→ WHAT YOU ARE ASKED TO DO
Scan the entries below for "relative" and copy each line that holds it.
++++ RECORDED INFORMATION
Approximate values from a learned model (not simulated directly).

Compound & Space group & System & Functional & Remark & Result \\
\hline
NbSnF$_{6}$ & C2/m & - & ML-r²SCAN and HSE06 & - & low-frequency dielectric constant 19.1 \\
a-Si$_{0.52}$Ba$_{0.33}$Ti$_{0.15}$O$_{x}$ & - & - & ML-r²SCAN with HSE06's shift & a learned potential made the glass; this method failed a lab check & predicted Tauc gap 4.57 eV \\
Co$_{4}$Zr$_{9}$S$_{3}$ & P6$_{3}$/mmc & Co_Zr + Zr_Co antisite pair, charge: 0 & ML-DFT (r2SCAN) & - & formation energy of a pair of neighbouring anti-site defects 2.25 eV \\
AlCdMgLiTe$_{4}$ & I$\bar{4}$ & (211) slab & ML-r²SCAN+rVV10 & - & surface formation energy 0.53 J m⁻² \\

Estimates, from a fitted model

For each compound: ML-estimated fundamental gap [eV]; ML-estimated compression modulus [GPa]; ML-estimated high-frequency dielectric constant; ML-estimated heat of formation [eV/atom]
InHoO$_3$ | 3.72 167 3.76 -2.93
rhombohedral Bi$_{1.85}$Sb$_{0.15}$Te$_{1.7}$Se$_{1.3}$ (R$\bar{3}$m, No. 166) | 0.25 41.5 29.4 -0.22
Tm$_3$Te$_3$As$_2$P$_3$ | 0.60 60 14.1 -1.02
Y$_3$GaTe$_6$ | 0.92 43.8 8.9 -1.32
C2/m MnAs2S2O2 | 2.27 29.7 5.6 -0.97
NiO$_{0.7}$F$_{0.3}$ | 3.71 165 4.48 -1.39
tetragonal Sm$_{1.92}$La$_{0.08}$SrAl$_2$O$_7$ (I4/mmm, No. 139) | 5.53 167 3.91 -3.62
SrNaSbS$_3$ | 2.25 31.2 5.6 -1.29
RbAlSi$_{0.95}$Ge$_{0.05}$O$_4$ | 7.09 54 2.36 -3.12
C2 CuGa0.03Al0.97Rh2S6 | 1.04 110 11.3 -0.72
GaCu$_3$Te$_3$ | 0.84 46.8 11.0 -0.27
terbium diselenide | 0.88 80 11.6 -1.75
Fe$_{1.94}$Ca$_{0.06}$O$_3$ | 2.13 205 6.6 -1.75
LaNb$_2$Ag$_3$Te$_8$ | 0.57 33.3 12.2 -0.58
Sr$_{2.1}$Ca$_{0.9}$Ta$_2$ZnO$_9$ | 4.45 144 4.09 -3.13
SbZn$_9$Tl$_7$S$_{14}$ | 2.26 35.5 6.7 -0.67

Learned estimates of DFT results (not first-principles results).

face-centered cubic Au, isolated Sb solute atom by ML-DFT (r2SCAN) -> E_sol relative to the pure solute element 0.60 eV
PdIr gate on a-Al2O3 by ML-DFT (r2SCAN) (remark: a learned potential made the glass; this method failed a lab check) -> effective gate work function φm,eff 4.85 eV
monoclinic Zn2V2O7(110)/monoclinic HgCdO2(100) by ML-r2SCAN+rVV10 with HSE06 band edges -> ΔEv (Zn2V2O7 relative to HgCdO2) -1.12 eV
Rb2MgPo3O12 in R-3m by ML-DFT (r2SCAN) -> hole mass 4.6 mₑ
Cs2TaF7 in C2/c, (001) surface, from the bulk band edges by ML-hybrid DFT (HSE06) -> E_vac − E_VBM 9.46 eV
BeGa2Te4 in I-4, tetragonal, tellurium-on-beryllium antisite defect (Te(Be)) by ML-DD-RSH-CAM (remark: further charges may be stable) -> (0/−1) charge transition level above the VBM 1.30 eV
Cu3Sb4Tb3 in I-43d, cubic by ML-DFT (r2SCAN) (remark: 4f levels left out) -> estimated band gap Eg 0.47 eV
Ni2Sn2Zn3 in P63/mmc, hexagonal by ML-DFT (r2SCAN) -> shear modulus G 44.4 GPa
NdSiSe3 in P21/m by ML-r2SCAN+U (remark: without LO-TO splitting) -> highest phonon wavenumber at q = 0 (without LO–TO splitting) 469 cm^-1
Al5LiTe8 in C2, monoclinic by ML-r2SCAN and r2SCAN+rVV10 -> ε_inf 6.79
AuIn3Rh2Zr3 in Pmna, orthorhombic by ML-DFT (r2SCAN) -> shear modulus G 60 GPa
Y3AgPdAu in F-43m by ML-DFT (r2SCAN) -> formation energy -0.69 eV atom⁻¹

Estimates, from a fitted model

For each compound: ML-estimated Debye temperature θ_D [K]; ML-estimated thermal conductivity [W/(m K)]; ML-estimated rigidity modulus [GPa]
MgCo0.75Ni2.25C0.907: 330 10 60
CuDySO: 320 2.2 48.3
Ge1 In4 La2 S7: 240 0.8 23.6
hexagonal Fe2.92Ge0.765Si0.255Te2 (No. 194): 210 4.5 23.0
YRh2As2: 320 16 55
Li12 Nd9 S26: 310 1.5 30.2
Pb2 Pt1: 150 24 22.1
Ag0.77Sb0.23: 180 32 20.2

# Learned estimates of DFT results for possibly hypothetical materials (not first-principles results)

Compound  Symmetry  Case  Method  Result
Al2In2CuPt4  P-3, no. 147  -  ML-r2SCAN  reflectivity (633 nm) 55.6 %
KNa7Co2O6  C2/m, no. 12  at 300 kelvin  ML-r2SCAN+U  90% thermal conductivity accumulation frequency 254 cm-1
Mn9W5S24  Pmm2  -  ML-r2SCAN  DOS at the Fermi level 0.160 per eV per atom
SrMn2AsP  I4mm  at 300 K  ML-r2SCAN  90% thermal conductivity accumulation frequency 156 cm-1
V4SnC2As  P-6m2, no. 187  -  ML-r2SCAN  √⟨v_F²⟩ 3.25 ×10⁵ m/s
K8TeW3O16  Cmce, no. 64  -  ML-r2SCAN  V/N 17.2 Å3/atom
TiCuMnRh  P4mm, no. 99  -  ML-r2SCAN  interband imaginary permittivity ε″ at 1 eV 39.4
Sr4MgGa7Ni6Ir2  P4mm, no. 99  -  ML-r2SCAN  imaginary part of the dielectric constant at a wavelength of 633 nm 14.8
++++++++
→ RESULT OF THE EXERCISE
face-centered cubic Au, isolated Sb solute atom by ML-DFT (r2SCAN) -> E_sol relative to the pure solute element 0.60 eV
monoclinic Zn2V2O7(110)/monoclinic HgCdO2(100) by ML-r2SCAN+rVV10 with HSE06 band edges -> ΔEv (Zn2V2O7 relative to HgCdO2) -1.12 eV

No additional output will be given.